* _Task to complete_:
Gather up every line from the entries below that uses the word "Pnma".

* _Data shown_:

******************************

Formula  Space group  Case  Method  Remark  Result
AgBaBi2Mg  No. 119  -  ML-r²SCAN+rVV10  -  Drude plasma energy ħΩ_p 3.37 eV
amorphous Fe0.64Nb0.29Ge0.07  -  -  ML-DFT (r2SCAN)  a learned potential made the glass  density 8.08 g cm⁻³
amorphous Ag49S17Se34  -  -  ML-r²SCAN+rVV10  a learned potential made the glass  modulus of elasticity 34.4 GPa
NaBr(110)/CuInS2(110) junction  -  -  ML-r²SCAN+rVV10 with HSE06 band edges  -  barrier height for holes going from NaBr to CuInS2 -2.32 eV
Ni4Pt7  No. 2  (203) slab  ML-DFT (r2SCAN)  -  work function 5.25 eV
KN9Sc6Zr2  No. 164  (11-22) slab  ML-DFT (r2SCAN)  -  surface energy 1.51 J m-2
Fe7Ir  Immm  -  ML-DFT (r2SCAN)  -  Drude plasma energy ħΩ_p 5.07 eV
Mn13Co6Sb3As13  Cm  -  ML-DFT (r2SCAN)  -  ΔE_f -0.30 eV/atom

Values estimated by a neural network for materials that may not exist (not first-principles results).

With ML-r2SCAN, we obtain for Li3GaAg2F8 (P-31m) a hole effective mass m<sub>h</sub>* of 10.2 mₑ. With ML-r2SCAN, we obtain for Na2(OH)Cl (P21/m) a hole effective mass m<sub>h</sub>* of 6.2 mₑ. Calculations on rhombohedral V<sub>2</sub>CaBa<sub>2</sub>O<sub>8</sub> (R-3m, rhombohedral) with ML-r2SCAN yield a hole effective mass m<sub>h</sub>* of 3.15 mₑ. With ML-r²SCAN+rVV10, we obtain for monoclinic ScAgTlBr<sub>6</sub> (C2, monoclinic) a hole effective mass m<sub>h</sub>* of 2.42 mₑ. Calculations on monoclinic Be<sub>2</sub>NaB<sub>3</sub>O<sub>7</sub> (C2/c, monoclinic) with ML-r2SCAN yield a hole effective mass m<sub>h</sub>* of 6.1 mₑ. With ML-r2SCAN, we obtain for monoclinic BiRbClF<sub>3</sub> (C2/m, monoclinic) a hole effective mass m<sub>h</sub>* of 5.0 mₑ. Calculations on monoclinic Zr<sub>5</sub>Pb<sub>5</sub>O<sub>14</sub> (P2<sub>1</sub>/m, monoclinic) with ML-r²SCAN+U yield a hole effective mass m<sub>h</sub>* of 1.30 mₑ. With ML-r²SCAN+rVV10, we obtain for triclinic C<sub>10</sub>H<sub>10</sub>O<sub>4</sub>S<sub>2</sub> (P-1, triclinic) a hole effective mass m<sub>h</sub>* of 4.2 mₑ.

# Properties predicted by machine learning for materials that may not exist (not calculations)

- DyPr$_{7}$Br$_{8}$O$_{8}$ (P$\bar{1}$), gallium interstitial ($\mathrm{Ga_{i}}$): an ML model of the study of a defect (r2SCAN+rVV10, against HSE06's band edges) (remark: further charges may be stable) defect formation energy for a midgap Fermi level, minimized over the allowed atomic chemical potentials 2.32 eV
- TaSi2 (Cccm), neutral Si vacancy, Si-rich: ML-r2SCAN formation energy E$_{f}$ 1.80 eV
- AlInP$_{2}$ (I$\bar{4}$2d), magnesium substituting for indium (MgIn): ML-DD-RSH-CAM (remark: further charges may be stable) acceptor level (0/-1) above E$_{v}$ 0.06 eV
- a-ZrO$_{2}$ covered by crystalline HfWC$_{2}$, with 4.5 interfacial O atoms per nm²: ML-r2SCAN (remark: a learned potential made the glass) work of separation with slabs frozen at the interface geometry 3.73 J m⁻²
- C$_{6}$H$_{8}$ClN$_{3}$O$_{5}$ (P$\bar{1}$): ML-r2SCAN+rVV10 average electron effective mass 7.2 m_e
- CaO(100) grown on BaSnO$_{3}$(110): ML-r2SCAN+rVV10 with HSE06 band edges VBO (CaO − BaSnO$_{3}$) 1.71 eV
- ZrMg$_{2}$Si$_{3}$ (Cmmm): ML-r2SCAN formation energy per atom -0.24 eV per atom
- SrIn$_{2}$P$_{2}$(0001) grown on Li$_{2}$Te(111): ML-r2SCAN+rVV10 with HSE06 band edges VBO (SrIn$_{2}$P$_{2}$ − Li$_{2}$Te) 1.56 eV
- KMoAs$_{2}$O$_{8}$ (C2/m): ML-r2SCAN+U formation energy per atom -1.71 eV per atom
- Ru$_{2}$Na$_{3}$SbO$_{6}$ (C2/m), calculated at 300 K: ML-r2SCAN+U κ$_{L}$ (isotopically pure) 10.3 W/m·K
- interface between Au$_{3}$In and InGaAs$_{2}$(110): ML-r2SCAN with HSE06 band edges (remark: this method failed a lab check) φ$_{Bn}$ 0.14 eV
- HgPb$_{2}$F$_{6}$ (Immm): ML-r2SCAN average electron effective mass 1.06 m_e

ML estimates for materials that may not exist (not calculations):

Y2Mg5Ga2Ge4O19 (P-3, no. 147) / ML-r2SCAN shifted to the HSE06 gap / long-wavelength refractive index: 1.8
Rb3Li2Pa2Ga3Cl20 (P21/c, no. 14) / ML-r2SCAN+rVV10 shifted to the HSE06 gap / long-wavelength refractive index: 1.7
Fr3CsH8I4 (P-1, no. 2) / ML-r2SCAN+rVV10 shifted to the HSE06 gap / long-wavelength refractive index: 1.7
Ba2Ag2Be2S5 (C2/m, no. 12) / ML-r2SCAN shifted to the HSE06 gap / long-wavelength refractive index: 2.4
C10H11ClO4 (P-1) / ML-r2SCAN+rVV10 shifted to the HSE06 gap / long-wavelength refractive index: 1.7
sodium copper trifluoride (Cc, no. 9) / ML-r2SCAN shifted to the HSE06 gap / long-wavelength refractive index: 1.51
AsTeSe (C2/m) / ML-r2SCAN+rVV10 shifted to the HSE06 gap / long-wavelength refractive index: 4.6
Cs2TlAlTe4 (I-42m) / ML-r2SCAN+rVV10 shifted to the HSE06 gap / long-wavelength refractive index: 2.6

Rh(111) contact to single-layer SnSe2; ML-r2SCAN+rVV10; unrelaxed work of separation: 3.3 J/m²
Cr(110) contact to single-layer phosphorene; ML-r2SCAN+rVV10; unrelaxed work of separation: 5.0 J/m²
Ru(0001) contact to single-layer ZrNCl; ML-r2SCAN+rVV10; unrelaxed work of separation: 0.5 J/m²
monolayer Bi2Se3 on Pb(100); ML-r2SCAN+rVV10; unrelaxed work of separation: 0.4 J/m²
NbN(100) contact to single-layer MoSe2; ML-r2SCAN+rVV10; unrelaxed work of separation: 1.1 J/m²
Mo(110) contact to single-layer HfSe2; ML-r2SCAN+rVV10; unrelaxed work of separation: 1.6 J/m²
HfSiS contact to single-layer PbI2; ML-r2SCAN+rVV10; unrelaxed work of separation: 0.2 J/m²
Cr(110) contact to single-layer GaS; ML-r2SCAN+rVV10; unrelaxed work of separation: 1.5 J/m²
Ag(110) contact to single-layer PdS2; ML-r2SCAN+rVV10; unrelaxed work of separation: 0.8 J/m²
CoSi2(110) contact to single-layer SnS2; ML-r2SCAN+rVV10; unrelaxed work of separation: 4.1 J/m²
TiSe2 contact to single-layer GaTe; ML-r2SCAN+rVV10; unrelaxed work of separation: 0.2 J/m²
monolayer MoSSe (S side down) on Cd(10-10); ML-r2SCAN+rVV10; unrelaxed work of separation: 0.5 J/m²
Mg(10-10) contact to single-layer HfS2; ML-r2SCAN+rVV10; unrelaxed work of separation: 0.8 J/m²
ZrSiS contact to single-layer GeSe; ML-r2SCAN+rVV10; unrelaxed work of separation: 0.4 J/m²
TaN(110) contact to single-layer HfSe2; ML-r2SCAN+rVV10; unrelaxed work of separation: 1.6 J/m²
Fe(110) contact to single-layer BiOCl; ML-r2SCAN+rVV10; unrelaxed work of separation: 0.6 J/m²
RhTe2 contact to single-layer PdS2; ML-r2SCAN+rVV10; unrelaxed work of separation: 0.3 J/m²
Sb(01-12) contact to single-layer WSi2N4; ML-r2SCAN+rVV10; unrelaxed work of separation: 0.3 J/m²
monolayer GaTe on AuAl2(111); ML-r2SCAN+rVV10; unrelaxed work of separation: 0.4 J/m²
monolayer Bi2Se3 on Ti3C2Cl2; ML-r2SCAN+rVV10; unrelaxed work of separation: 0.2 J/m²
monolayer WSi2N4 on Mg(0001); ML-r2SCAN+rVV10; unrelaxed work of separation: 0.2 J/m²
monolayer SnSe on Au(100); ML-r2SCAN+rVV10; unrelaxed work of separation: 1.0 J/m²
monolayer GeS on Os(10-10); ML-r2SCAN+rVV10; unrelaxed work of separation: 3.5 J/m²
W(111) contact to single-layer antimonene; ML-r2SCAN+rVV10; unrelaxed work of separation: 4.4 J/m²
Rh(100) contact to single-layer SnS; ML-r2SCAN+rVV10; unrelaxed work of separation: 3.0 J/m²
Sb(0001) contact to single-layer Sb2Te3; ML-r2SCAN+rVV10; unrelaxed work of separation: 0.3 J/m²
Sn(100) contact to single-layer GeS; ML-r2SCAN+rVV10; unrelaxed work of separation: 0.5 J/m²
CoSi2(111) contact to single-layer SnSe2; ML-r2SCAN+rVV10; unrelaxed work of separation: 1.2 J/m²
Sn(101) contact to single-layer SnS2; ML-r2SCAN+rVV10; unrelaxed work of separation: 0.5 J/m²
Ti2CCl2 contact to single-layer ZrNCl; ML-r2SCAN+rVV10; unrelaxed work of separation: 0.2 J/m²
Ru(11-20) contact to single-layer arsenene; ML-r2SCAN+rVV10; unrelaxed work of separation: 4.7 J/m²
monolayer ZrS2 on In(001); ML-r2SCAN+rVV10; unrelaxed work of separation: 0.5 J/m²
Properties predicted by machine learning for possibly hypothetical materials (not first-principles results):

| compound | method | remark | work of separation [J/m²] |
|---|---|---|---|
| bilayer RhNiTe4 | ML-r2SCAN+rVV10 | this method failed a lab check | 0.743 |
| bilayer V2Te2O7F2 | ML-r2SCAN+rVV10 | this method failed a lab check | 0.795 |
| MoCoSO6 bilayer | ML-r2SCAN+rVV10 | this method failed a lab check | 0.427 |
| SrBi2O4 bilayer | ML-r2SCAN+rVV10 | this method failed a lab check | 0.353 |
| AgI bilayer | ML-r2SCAN+rVV10 | this method failed a lab check | 0.240 |
| bilayer Td-NbTe2 | ML-r2SCAN+rVV10 | this method failed a lab check | 0.453 |
| bilayer NbIrTe2 | ML-r2SCAN+rVV10 | this method failed a lab check | 0.408 |
| VOBr2 bilayer | ML-r2SCAN+rVV10 | this method failed a lab check | 0.235 |
| CuTe2Br bilayer | ML-r2SCAN+rVV10 | this method failed a lab check | 0.314 |
| NaNbI6 bilayer | ML-r2SCAN+rVV10 | this method failed a lab check | 0.233 |
| PbAs2Se4 bilayer | ML-r2SCAN+rVV10 | this method failed a lab check | 0.323 |
| BL NiI2 (SG #166) | ML-r2SCAN+rVV10 | this method failed a lab check | 0.228 |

Predictions of a model fitted to DFT for possibly hypothetical materials (not calculations)

ML-r2SCAN+rVV10 run on K3Na2AgP2 in Pnma, #62 finished: effective mass of electrons = 0.29 mₑ
ML-r2SCAN+rVV10 with HSE06 band edges run on MgCu2(110) (Fd-3m)/KH(100) (Fm-3m) contact (remark: this method failed a lab check) finished: barrier height ΦBn = 0.89 eV
ML-HSE06 run on Ag3SbO3 in R-3, #148 finished: estimated band gap Eg = 1.08 eV
ML-r2SCAN+rVV10 with HSE06 band edges run on P42/n Hf3Ge(100) on Cm InGa3N4(010) [wurtzite (11-20)] (remark: this method failed a lab check) finished: barrier height ΦBn = 0.26 eV
ML-r2SCAN+rVV10 run on amorphous B67N16Si17 at 2.272 g/cm³ (remark: a learned potential made the glass) finished: elastic modulus = 204 GPa
ML-r2SCAN run on LuFeSn in Pnma, #62 finished: shear modulus of elasticity = 43.7 GPa
ML-r2SCAN+U run on V2CoSiO6 in R-3m, #166 (remark: without LO-TO splitting) finished: highest-frequency Γ mode without LO–TO splitting = 841 cm-1
ML-HSE06 run on ZnB3O4(OH)3 in P21/c finished: high-frequency relative permittivity = 2.54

formula  space group  case  method  remark  result
TiIr3 on ZnSe(001)  -  -  ML-r2SCAN  -  specific interface energy γ$_i$ 1.03 J/m^2
trigonal SrHfCrO6  P312  at 300 K  ML-r2SCAN  -  isotopically pure lattice thermal conductivity 2.43 W/(m K)
a-Ag$_8$Ge$_{24}$Si$_{26}$Te$_{42}$  -  -  ML-r2SCAN  a learned potential made the glass  static relative permittivity ε$_r$ 22.7
Li$_2$O (111) covered by Re (0001)  -  -  ML-r2SCAN+rVV10  this method failed a lab check  work of separation 0.66 J/m^2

******************************

* _Exercise solution_:
ML-r2SCAN+rVV10 run on K3Na2AgP2 in Pnma, #62 finished: effective mass of electrons = 0.29 mₑ
ML-r2SCAN run on LuFeSn in Pnma, #62 finished: shear modulus of elasticity = 43.7 GPa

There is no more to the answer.